**Exercise instructions**
Return only that part of the material below which starts with the line containing "Cu 28.82 13.114 4.949" and goes on through the line containing "Cu 32.737 19.387 5.371", restated exactly.

**Provided material**
**********
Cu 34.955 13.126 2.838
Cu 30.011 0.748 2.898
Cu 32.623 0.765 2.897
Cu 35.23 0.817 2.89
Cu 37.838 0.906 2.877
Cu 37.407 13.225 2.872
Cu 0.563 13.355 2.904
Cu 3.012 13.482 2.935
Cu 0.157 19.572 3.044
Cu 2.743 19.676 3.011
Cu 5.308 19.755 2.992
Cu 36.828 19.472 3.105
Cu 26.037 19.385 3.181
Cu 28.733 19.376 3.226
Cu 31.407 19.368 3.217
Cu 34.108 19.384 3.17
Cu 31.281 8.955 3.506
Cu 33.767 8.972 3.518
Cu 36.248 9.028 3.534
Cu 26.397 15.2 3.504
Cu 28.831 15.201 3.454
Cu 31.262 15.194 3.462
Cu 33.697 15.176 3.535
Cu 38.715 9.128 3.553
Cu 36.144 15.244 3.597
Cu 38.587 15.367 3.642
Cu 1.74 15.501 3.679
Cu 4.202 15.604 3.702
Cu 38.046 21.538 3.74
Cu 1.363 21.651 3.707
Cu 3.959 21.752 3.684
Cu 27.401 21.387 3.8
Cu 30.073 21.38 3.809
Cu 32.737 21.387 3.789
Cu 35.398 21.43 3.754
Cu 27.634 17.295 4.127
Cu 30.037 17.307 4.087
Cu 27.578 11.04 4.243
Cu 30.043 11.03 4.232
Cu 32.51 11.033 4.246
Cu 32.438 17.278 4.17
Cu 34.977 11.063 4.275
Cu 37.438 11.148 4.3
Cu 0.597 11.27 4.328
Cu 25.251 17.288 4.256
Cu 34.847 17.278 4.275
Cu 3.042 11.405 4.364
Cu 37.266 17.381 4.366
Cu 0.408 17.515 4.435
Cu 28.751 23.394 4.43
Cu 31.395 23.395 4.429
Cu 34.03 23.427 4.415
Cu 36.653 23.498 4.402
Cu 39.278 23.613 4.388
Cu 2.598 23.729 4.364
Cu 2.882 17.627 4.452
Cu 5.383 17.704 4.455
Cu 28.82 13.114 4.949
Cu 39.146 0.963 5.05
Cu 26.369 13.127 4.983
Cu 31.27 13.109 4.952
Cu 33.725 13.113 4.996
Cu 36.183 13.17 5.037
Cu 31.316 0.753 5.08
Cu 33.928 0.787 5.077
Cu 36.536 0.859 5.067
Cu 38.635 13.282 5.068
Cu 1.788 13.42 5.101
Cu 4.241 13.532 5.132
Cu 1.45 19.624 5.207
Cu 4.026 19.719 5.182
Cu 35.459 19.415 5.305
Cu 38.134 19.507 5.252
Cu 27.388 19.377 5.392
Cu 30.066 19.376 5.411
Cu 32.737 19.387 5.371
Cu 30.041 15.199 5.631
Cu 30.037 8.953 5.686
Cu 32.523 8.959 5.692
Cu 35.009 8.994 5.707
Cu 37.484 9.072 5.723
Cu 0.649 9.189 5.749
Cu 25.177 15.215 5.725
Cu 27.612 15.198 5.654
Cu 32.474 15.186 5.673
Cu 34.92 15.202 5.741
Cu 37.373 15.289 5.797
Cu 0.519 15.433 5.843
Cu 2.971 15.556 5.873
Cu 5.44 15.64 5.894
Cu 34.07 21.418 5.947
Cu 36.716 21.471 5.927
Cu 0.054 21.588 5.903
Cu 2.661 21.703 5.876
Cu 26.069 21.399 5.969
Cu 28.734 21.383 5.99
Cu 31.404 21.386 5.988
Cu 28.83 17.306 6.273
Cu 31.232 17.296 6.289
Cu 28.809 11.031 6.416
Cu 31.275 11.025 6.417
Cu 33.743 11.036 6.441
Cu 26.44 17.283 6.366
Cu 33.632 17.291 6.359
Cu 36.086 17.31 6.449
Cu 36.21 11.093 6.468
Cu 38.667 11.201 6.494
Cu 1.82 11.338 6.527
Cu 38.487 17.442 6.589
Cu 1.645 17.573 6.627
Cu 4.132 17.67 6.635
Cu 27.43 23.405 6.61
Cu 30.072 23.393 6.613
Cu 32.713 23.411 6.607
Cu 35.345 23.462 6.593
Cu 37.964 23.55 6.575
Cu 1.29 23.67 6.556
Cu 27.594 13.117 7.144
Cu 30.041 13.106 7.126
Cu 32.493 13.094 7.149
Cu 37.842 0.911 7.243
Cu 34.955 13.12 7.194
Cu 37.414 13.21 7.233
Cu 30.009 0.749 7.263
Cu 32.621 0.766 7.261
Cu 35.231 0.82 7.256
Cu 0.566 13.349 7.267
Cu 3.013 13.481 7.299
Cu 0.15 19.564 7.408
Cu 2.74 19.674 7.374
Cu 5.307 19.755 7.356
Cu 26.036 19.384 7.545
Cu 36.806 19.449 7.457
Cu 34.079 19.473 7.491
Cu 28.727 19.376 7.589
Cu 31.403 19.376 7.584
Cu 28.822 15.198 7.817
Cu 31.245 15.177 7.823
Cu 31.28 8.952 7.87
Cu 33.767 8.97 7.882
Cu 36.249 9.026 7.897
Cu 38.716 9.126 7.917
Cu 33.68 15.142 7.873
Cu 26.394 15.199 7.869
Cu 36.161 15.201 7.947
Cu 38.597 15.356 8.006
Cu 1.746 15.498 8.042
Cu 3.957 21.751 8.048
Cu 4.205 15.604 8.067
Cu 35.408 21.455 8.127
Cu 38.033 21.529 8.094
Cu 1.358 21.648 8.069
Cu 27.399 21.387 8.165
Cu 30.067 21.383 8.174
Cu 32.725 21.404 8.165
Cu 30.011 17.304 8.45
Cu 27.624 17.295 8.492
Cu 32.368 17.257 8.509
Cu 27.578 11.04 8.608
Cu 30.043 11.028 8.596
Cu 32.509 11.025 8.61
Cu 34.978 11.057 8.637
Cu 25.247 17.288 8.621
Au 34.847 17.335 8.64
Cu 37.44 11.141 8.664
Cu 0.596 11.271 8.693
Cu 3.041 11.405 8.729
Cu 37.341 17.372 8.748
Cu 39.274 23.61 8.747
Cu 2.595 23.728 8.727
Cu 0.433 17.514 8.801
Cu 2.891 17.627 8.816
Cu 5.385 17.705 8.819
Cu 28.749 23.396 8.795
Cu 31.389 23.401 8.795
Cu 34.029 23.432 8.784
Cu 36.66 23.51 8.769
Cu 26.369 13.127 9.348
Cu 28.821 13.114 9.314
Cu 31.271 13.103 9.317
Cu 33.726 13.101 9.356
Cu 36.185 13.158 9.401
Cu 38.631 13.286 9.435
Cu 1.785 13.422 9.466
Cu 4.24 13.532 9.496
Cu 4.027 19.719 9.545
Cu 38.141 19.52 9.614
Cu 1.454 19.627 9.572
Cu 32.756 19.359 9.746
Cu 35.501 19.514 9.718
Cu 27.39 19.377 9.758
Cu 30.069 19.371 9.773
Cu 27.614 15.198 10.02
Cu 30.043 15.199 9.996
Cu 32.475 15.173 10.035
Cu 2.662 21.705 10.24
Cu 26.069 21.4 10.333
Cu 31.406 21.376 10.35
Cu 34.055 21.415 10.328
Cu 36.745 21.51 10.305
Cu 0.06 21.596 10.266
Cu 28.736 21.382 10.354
**********
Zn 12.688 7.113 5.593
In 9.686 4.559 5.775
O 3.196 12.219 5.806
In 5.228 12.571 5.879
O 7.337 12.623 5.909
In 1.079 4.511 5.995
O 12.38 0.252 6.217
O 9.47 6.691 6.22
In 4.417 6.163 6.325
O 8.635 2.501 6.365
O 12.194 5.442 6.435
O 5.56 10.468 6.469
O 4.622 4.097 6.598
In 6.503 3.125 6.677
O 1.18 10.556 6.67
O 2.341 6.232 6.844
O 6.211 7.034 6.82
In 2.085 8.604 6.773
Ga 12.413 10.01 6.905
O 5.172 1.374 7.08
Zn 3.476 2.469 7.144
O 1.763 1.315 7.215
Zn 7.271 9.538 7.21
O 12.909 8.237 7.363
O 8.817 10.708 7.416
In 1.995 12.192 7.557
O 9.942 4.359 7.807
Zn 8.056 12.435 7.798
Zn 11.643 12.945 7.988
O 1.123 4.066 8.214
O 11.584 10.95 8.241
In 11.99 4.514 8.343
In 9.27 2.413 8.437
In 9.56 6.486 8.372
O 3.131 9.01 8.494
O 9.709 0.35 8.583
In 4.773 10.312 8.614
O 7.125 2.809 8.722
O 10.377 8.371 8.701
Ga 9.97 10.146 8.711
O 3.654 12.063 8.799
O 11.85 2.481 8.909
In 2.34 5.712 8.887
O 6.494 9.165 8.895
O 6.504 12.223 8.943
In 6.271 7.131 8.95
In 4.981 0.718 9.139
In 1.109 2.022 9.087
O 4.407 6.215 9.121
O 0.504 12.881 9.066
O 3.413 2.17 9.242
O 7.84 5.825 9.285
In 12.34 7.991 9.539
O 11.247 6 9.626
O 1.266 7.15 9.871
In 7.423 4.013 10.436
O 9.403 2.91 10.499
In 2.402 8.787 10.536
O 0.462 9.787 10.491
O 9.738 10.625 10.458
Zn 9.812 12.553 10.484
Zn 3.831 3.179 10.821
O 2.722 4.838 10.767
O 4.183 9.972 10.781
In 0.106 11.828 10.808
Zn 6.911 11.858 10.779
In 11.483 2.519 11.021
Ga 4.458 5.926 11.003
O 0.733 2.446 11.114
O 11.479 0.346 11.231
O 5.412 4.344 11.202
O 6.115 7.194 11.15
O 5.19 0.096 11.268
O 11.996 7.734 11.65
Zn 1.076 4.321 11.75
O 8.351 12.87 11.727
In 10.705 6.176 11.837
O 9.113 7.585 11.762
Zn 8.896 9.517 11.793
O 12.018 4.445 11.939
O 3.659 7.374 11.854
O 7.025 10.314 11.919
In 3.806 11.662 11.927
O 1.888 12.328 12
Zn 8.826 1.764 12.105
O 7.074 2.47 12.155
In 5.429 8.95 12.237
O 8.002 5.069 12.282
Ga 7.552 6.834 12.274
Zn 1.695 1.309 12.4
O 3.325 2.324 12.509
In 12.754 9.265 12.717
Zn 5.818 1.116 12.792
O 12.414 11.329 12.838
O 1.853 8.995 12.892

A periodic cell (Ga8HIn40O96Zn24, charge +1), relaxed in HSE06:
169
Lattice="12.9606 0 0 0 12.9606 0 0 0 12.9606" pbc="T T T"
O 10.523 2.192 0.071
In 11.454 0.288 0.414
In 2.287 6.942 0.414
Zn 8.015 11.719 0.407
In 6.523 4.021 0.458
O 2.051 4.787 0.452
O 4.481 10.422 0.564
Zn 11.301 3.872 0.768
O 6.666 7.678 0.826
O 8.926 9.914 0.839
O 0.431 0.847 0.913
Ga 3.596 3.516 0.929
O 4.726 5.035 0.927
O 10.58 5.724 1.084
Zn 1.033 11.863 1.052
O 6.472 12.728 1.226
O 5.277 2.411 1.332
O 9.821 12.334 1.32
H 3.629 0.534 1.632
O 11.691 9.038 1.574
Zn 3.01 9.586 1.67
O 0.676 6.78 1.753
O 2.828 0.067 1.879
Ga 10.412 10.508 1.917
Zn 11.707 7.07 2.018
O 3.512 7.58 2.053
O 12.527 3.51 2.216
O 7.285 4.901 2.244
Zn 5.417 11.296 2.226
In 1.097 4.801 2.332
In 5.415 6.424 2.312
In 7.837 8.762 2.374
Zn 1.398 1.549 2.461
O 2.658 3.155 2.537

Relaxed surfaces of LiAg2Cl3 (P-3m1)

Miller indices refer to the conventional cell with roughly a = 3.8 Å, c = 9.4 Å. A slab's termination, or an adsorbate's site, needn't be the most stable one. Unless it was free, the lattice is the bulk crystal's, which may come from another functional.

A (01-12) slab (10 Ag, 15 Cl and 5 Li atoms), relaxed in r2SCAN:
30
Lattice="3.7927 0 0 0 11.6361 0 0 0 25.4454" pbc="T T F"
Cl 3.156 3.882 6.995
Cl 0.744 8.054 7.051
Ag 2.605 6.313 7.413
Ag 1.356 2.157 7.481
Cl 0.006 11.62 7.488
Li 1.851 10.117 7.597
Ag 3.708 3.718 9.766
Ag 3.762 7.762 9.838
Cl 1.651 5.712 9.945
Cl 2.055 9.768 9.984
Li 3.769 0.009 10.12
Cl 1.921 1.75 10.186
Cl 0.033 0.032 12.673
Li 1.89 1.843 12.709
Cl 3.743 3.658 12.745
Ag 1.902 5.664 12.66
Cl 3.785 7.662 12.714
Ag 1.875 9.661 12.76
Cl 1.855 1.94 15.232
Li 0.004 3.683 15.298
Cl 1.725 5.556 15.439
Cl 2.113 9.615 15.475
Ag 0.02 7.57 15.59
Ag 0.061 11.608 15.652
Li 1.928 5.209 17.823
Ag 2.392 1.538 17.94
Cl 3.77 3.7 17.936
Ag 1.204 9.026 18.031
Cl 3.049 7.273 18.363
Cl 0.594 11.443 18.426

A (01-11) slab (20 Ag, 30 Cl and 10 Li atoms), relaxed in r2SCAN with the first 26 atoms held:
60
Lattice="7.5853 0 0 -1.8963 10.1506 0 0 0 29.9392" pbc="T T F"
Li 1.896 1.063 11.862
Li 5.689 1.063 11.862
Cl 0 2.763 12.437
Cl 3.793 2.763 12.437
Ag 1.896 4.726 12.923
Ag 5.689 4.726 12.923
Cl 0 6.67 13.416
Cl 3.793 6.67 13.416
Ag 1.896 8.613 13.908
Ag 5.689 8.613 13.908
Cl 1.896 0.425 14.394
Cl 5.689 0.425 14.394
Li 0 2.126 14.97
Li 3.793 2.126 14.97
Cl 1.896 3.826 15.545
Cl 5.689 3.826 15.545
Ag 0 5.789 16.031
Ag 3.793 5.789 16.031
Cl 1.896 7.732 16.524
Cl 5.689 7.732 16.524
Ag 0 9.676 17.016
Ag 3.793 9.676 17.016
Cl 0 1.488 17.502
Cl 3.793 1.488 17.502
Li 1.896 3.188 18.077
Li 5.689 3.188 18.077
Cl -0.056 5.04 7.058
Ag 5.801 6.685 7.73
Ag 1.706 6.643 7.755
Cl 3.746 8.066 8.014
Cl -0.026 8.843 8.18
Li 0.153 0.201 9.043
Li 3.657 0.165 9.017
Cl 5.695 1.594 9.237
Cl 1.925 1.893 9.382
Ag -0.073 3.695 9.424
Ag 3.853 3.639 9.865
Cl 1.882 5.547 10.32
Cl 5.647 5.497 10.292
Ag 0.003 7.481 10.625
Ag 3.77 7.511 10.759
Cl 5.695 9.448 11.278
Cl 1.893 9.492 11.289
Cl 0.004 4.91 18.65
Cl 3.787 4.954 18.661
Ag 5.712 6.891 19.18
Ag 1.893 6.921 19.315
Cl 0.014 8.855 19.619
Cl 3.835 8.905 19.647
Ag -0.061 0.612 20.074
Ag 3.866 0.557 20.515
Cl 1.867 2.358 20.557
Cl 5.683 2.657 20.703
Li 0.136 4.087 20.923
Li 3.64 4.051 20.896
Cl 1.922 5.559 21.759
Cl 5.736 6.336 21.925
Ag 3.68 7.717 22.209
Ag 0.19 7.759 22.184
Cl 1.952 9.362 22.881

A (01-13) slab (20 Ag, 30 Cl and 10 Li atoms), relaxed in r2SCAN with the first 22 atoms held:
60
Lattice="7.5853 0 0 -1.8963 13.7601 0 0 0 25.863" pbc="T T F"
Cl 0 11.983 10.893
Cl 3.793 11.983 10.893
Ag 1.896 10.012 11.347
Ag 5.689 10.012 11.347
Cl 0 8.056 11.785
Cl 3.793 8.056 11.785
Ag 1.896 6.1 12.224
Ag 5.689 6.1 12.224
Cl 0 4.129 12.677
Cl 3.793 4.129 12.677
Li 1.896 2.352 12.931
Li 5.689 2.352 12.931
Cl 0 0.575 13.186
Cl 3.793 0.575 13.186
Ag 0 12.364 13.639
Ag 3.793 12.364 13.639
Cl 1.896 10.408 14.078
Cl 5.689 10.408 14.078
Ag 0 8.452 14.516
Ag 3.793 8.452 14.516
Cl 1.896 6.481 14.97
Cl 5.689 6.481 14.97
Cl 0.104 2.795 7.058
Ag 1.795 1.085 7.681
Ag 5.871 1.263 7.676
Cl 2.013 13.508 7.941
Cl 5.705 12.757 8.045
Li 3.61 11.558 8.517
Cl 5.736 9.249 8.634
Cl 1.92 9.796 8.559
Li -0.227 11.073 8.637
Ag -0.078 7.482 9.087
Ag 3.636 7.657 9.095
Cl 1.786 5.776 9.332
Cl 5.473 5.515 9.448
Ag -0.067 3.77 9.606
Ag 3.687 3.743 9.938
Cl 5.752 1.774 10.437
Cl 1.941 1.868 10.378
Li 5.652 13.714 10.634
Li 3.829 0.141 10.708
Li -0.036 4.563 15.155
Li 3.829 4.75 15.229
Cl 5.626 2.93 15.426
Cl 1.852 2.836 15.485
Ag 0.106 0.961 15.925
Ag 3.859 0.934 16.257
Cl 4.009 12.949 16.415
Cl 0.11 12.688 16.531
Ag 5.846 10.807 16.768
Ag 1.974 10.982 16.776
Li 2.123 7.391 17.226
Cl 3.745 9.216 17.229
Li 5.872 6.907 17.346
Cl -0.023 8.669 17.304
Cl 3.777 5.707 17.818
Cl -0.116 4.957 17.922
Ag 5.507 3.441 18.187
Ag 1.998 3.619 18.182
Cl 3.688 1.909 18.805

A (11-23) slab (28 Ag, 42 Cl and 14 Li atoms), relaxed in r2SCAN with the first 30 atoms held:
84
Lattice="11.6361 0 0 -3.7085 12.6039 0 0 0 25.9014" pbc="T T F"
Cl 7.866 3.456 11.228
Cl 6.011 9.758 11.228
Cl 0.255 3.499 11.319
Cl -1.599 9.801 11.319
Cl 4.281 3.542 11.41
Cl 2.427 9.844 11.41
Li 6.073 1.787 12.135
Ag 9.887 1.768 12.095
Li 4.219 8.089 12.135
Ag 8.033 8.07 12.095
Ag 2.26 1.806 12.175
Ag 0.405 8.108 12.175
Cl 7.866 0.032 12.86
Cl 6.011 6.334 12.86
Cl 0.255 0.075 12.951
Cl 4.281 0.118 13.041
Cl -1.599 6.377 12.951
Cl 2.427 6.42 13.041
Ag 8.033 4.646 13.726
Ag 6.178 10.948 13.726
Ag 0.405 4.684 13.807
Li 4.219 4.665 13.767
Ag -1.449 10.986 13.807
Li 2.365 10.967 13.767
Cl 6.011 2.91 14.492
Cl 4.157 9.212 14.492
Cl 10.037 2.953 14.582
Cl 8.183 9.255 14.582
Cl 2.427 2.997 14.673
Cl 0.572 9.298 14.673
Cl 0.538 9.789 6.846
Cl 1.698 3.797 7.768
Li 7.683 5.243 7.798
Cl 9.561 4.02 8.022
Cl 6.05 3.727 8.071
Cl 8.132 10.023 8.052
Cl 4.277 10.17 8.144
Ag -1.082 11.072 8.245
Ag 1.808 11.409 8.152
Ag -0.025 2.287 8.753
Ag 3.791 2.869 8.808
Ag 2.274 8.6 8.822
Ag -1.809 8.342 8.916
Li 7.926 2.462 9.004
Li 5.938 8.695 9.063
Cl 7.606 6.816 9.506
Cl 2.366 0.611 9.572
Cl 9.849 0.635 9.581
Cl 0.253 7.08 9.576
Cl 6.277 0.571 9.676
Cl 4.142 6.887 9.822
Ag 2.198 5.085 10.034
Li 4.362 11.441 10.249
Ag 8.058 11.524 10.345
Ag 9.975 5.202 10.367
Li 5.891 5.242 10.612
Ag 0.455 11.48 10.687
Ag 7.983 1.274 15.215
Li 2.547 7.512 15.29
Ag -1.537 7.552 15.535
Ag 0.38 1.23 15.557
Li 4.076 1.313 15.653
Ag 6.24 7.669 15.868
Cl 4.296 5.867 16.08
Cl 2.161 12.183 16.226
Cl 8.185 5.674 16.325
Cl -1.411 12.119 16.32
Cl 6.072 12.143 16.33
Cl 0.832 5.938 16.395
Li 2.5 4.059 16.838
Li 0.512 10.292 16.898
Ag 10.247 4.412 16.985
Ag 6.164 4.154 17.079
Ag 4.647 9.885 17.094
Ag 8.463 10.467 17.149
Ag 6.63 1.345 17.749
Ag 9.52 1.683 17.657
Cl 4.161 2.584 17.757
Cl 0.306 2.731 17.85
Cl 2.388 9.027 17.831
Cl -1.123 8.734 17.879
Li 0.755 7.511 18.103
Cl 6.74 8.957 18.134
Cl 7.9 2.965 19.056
**********
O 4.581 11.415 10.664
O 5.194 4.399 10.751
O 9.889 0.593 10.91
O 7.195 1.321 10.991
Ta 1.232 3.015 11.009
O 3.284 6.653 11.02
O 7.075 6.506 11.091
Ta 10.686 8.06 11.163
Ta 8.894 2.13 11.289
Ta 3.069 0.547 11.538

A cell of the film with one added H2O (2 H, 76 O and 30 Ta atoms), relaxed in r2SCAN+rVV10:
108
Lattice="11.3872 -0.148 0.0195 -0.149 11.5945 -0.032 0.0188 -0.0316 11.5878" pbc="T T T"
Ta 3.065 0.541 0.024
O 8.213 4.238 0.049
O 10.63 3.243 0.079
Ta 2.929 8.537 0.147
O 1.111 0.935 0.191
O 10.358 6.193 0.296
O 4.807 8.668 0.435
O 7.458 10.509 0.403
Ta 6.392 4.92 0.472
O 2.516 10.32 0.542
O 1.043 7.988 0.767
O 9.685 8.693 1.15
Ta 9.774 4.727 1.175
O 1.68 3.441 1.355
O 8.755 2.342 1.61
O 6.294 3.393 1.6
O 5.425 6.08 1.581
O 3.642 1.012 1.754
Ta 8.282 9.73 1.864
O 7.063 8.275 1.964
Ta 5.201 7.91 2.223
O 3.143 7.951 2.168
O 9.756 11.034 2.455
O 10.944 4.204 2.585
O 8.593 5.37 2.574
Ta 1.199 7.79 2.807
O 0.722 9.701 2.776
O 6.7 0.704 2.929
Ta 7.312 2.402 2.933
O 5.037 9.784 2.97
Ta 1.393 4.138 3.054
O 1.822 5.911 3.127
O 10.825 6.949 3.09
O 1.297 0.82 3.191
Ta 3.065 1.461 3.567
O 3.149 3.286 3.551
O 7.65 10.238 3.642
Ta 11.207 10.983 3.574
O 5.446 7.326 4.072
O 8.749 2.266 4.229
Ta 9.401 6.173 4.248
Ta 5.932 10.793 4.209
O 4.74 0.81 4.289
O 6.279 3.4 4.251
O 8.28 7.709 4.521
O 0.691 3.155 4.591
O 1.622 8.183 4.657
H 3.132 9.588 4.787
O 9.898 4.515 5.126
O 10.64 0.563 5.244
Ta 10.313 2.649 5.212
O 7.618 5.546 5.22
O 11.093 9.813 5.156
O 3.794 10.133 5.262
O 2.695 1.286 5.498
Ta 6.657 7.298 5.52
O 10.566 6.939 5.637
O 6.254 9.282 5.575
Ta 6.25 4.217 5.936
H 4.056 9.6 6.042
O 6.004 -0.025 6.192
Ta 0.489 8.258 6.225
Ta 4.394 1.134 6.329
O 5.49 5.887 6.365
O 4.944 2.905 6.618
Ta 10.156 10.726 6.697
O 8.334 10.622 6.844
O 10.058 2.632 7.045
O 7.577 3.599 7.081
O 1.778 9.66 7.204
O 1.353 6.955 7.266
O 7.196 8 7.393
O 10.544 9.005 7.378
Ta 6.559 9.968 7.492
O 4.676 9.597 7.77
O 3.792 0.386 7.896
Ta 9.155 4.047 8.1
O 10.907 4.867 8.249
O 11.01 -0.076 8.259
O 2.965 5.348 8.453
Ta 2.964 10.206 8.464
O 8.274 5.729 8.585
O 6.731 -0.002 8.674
**********
**Exercise output**
Cu 28.82 13.114 4.949
Cu 39.146 0.963 5.05
Cu 26.369 13.127 4.983
Cu 31.27 13.109 4.952
Cu 33.725 13.113 4.996
Cu 36.183 13.17 5.037
Cu 31.316 0.753 5.08
Cu 33.928 0.787 5.077
Cu 36.536 0.859 5.067
Cu 38.635 13.282 5.068
Cu 1.788 13.42 5.101
Cu 4.241 13.532 5.132
Cu 1.45 19.624 5.207
Cu 4.026 19.719 5.182
Cu 35.459 19.415 5.305
Cu 38.134 19.507 5.252
Cu 27.388 19.377 5.392
Cu 30.066 19.376 5.411
Cu 32.737 19.387 5.371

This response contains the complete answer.